Task to complete: What is needed is an exact copy of every entry.
------------------------------
Computed values

We ran r2SCAN on PBEsol geometries on randomly placed interstitial C atoms in CoSi2 (space group Fm-3m) (2.9 per 100 lattice sites, begun on the site that a DFT search chose) (remark: the interstitials may not be on their most stable site) and found that its N(EF) is 0.28 states/(eV atom).

We ran PBEsol + non-self-consistent spin-orbit coupling on rescaled r2SCAN geometries on an unsupported Ø 1.52 nm nanowire with [100] axial orientation, made of cubic Nb (space group Im-3m, cubic) (33 atoms/cell) (remark: functionals differ widely on its moments; its moments gain little, and may vanish with more k-points) and found that its N(EF) is 1.40 states/(eV atom).

When an unsupported Ø 0.47 nm nanowire with [2-1-10] axial orientation, made of hexagonal Pd2Si (space group P-62m, hexagonal) (modeled as a periodic Pd5Si3 cell of 8 atoms) is calculated with RPBE on rescaled r2SCAN geometries (remark: partly reconstructed from the ideal cut; functionals differ widely on its moments), the N(EF) is 0.649 states/(eV atom).

We ran RPBE on rescaled r2SCAN geometries on a substrate-free layer, 0.78 nm thick, parallel to the (111) plane of cubic AlRu (space group Pm-3m, cubic) (9 atomic layers thick, Al-terminated top and bottom, top side covered with 6.5 ordered F adatoms per nm²) and found that its N(EF) per atom of the conductor is 0.631 states/(eV atom).

When a substrate-free layer, 2.28 nm thick, parallel to the (001) plane of tetragonal PTa (space group I4_1md, tetragonal) (thickness: 16 atomic layers, surfaces: nonequivalent, top termination: Ta) is calculated with RPBE on rescaled r2SCAN geometries (remark: functionals differ widely on its moments), the N(EF) is 0.286 states/(eV atom).

When randomly placed interstitial O atoms in NiSi2 (space group Fm-3m) (2.9 per 100 lattice sites) is calculated with DFT-PBEsol, the N(EF) is 0.29 states/(eV atom).

When a substrate-free layer, 3.05 nm thick, parallel to the (110) plane of cubic Ag (space group Fm-3m, cubic) (21-layer slab) is calculated with DFT-r2SCAN, the N(EF) is 0.275 states/(eV atom).

We ran DFT-PBEsol on a random distribution of interstitial nitrogen in cubic Al (space group Fm-3m, cubic) (c = 5.8/100 per lattice site) and found that its N(EF) is 0.38 states/(eV atom).

When an unsupported Ø 1.46 nm nanowire with [100] axial orientation, made of cubic AlRh (space group Pm-3m, cubic) (modeled as a periodic Al19Rh19 cell of 38 atoms) is calculated with DFT-r2SCAN, the N(EF) is 0.206 states/(eV atom).

When a substrate-free layer, 1.87 nm thick, parallel to the (101) plane of tetragonal Al2Cu (space group I4/mcm, tetragonal) (30 atomic planes, both surfaces ending in Al 0.34 Å above the adjacent Cu plane as cut) is calculated with DFT-r2SCAN, the N(EF) is 0.336 states/(eV atom).

We ran PBEsol + non-self-consistent spin-orbit coupling on rescaled r2SCAN geometries on an unsupported Ø 1.24 nm nanowire with [111] axial orientation, made of cubic Ta (space group Im-3m, cubic) (19 atoms/cell) (remark: functionals differ widely on its moments) and found that its N(EF) is 1.55 states/(eV atom).

When an unsupported Ø 0.95 nm nanowire with [010] axial orientation, made of orthorhombic Si2Ti (space group Fddd, orthorhombic) (axes chosen so that a < b < c, 42-atom Ti14Si28 repeat unit) is calculated with PBEsol on rescaled r2SCAN geometries (remark: partly reconstructed from the ideal cut), the N(EF) is 0.537 states/(eV atom).

We ran LDA on PBEsol geometries on random substitution of silicon by phosphorus in tetragonal Si2W (space group I4/mmm, tetragonal) (18% of Si sites, equivalent to 12.2 per 100 total lattice sites) and found that its N(EF) is 0.23 states/(eV atom).

We ran DFT-PBEsol on a free-standing 2.2 nm thick (111) film of Co (space group Fm-3m) (11 atomic layers) and found that its N(EF) is 1.19 states/(eV atom).

When a free-standing 0.66 nm thick (111) film of Rh (space group Fm-3m) (3 atomic layers, with 8 Cl atoms/nm² adsorbed in an ordered layer on the top face) is calculated with PBEsol on rescaled r2SCAN geometries, the N(EF) per atom of the conductor is 1.47 states/(eV atom).

When a substrate-free layer, 0.78 nm thick, parallel to the (001) plane of tetragonal MoSi2 (space group I4/mmm, tetragonal) (slab of 6 atomic layers cleaved to leave Si 1.29 Å above the underlying Mo plane on each face, upper face carrying an ordered array of 9.7 Cl adatoms per nm²) is calculated with DFT-r2SCAN, the N(EF) per atom of the conductor is 0.420 states/(eV atom).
------------------------------
Task result:
Computed values

We ran r2SCAN on PBEsol geometries on randomly placed interstitial C atoms in CoSi2 (space group Fm-3m) (2.9 per 100 lattice sites, begun on the site that a DFT search chose) (remark: the interstitials may not be on their most stable site) and found that its N(EF) is 0.28 states/(eV atom).

We ran PBEsol + non-self-consistent spin-orbit coupling on rescaled r2SCAN geometries on an unsupported Ø 1.52 nm nanowire with [100] axial orientation, made of cubic Nb (space group Im-3m, cubic) (33 atoms/cell) (remark: functionals differ widely on its moments; its moments gain little, and may vanish with more k-points) and found that its N(EF) is 1.40 states/(eV atom).

When an unsupported Ø 0.47 nm nanowire with [2-1-10] axial orientation, made of hexagonal Pd2Si (space group P-62m, hexagonal) (modeled as a periodic Pd5Si3 cell of 8 atoms) is calculated with RPBE on rescaled r2SCAN geometries (remark: partly reconstructed from the ideal cut; functionals differ widely on its moments), the N(EF) is 0.649 states/(eV atom).

We ran RPBE on rescaled r2SCAN geometries on a substrate-free layer, 0.78 nm thick, parallel to the (111) plane of cubic AlRu (space group Pm-3m, cubic) (9 atomic layers thick, Al-terminated top and bottom, top side covered with 6.5 ordered F adatoms per nm²) and found that its N(EF) per atom of the conductor is 0.631 states/(eV atom).

When a substrate-free layer, 2.28 nm thick, parallel to the (001) plane of tetragonal PTa (space group I4_1md, tetragonal) (thickness: 16 atomic layers, surfaces: nonequivalent, top termination: Ta) is calculated with RPBE on rescaled r2SCAN geometries (remark: functionals differ widely on its moments), the N(EF) is 0.286 states/(eV atom).

When randomly placed interstitial O atoms in NiSi2 (space group Fm-3m) (2.9 per 100 lattice sites) is calculated with DFT-PBEsol, the N(EF) is 0.29 states/(eV atom).

When a substrate-free layer, 3.05 nm thick, parallel to the (110) plane of cubic Ag (space group Fm-3m, cubic) (21-layer slab) is calculated with DFT-r2SCAN, the N(EF) is 0.275 states/(eV atom).

We ran DFT-PBEsol on a random distribution of interstitial nitrogen in cubic Al (space group Fm-3m, cubic) (c = 5.8/100 per lattice site) and found that its N(EF) is 0.38 states/(eV atom).

When an unsupported Ø 1.46 nm nanowire with [100] axial orientation, made of cubic AlRh (space group Pm-3m, cubic) (modeled as a periodic Al19Rh19 cell of 38 atoms) is calculated with DFT-r2SCAN, the N(EF) is 0.206 states/(eV atom).

When a substrate-free layer, 1.87 nm thick, parallel to the (101) plane of tetragonal Al2Cu (space group I4/mcm, tetragonal) (30 atomic planes, both surfaces ending in Al 0.34 Å above the adjacent Cu plane as cut) is calculated with DFT-r2SCAN, the N(EF) is 0.336 states/(eV atom).

We ran PBEsol + non-self-consistent spin-orbit coupling on rescaled r2SCAN geometries on an unsupported Ø 1.24 nm nanowire with [111] axial orientation, made of cubic Ta (space group Im-3m, cubic) (19 atoms/cell) (remark: functionals differ widely on its moments) and found that its N(EF) is 1.55 states/(eV atom).

When an unsupported Ø 0.95 nm nanowire with [010] axial orientation, made of orthorhombic Si2Ti (space group Fddd, orthorhombic) (axes chosen so that a < b < c, 42-atom Ti14Si28 repeat unit) is calculated with PBEsol on rescaled r2SCAN geometries (remark: partly reconstructed from the ideal cut), the N(EF) is 0.537 states/(eV atom).

We ran LDA on PBEsol geometries on random substitution of silicon by phosphorus in tetragonal Si2W (space group I4/mmm, tetragonal) (18% of Si sites, equivalent to 12.2 per 100 total lattice sites) and found that its N(EF) is 0.23 states/(eV atom).

We ran DFT-PBEsol on a free-standing 2.2 nm thick (111) film of Co (space group Fm-3m) (11 atomic layers) and found that its N(EF) is 1.19 states/(eV atom).

When a free-standing 0.66 nm thick (111) film of Rh (space group Fm-3m) (3 atomic layers, with 8 Cl atoms/nm² adsorbed in an ordered layer on the top face) is calculated with PBEsol on rescaled r2SCAN geometries, the N(EF) per atom of the conductor is 1.47 states/(eV atom).

When a substrate-free layer, 0.78 nm thick, parallel to the (001) plane of tetragonal MoSi2 (space group I4/mmm, tetragonal) (slab of 6 atomic layers cleaved to leave Si 1.29 Å above the underlying Mo plane on each face, upper face carrying an ordered array of 9.7 Cl adatoms per nm²) is calculated with DFT-r2SCAN, the N(EF) per atom of the conductor is 0.420 states/(eV atom).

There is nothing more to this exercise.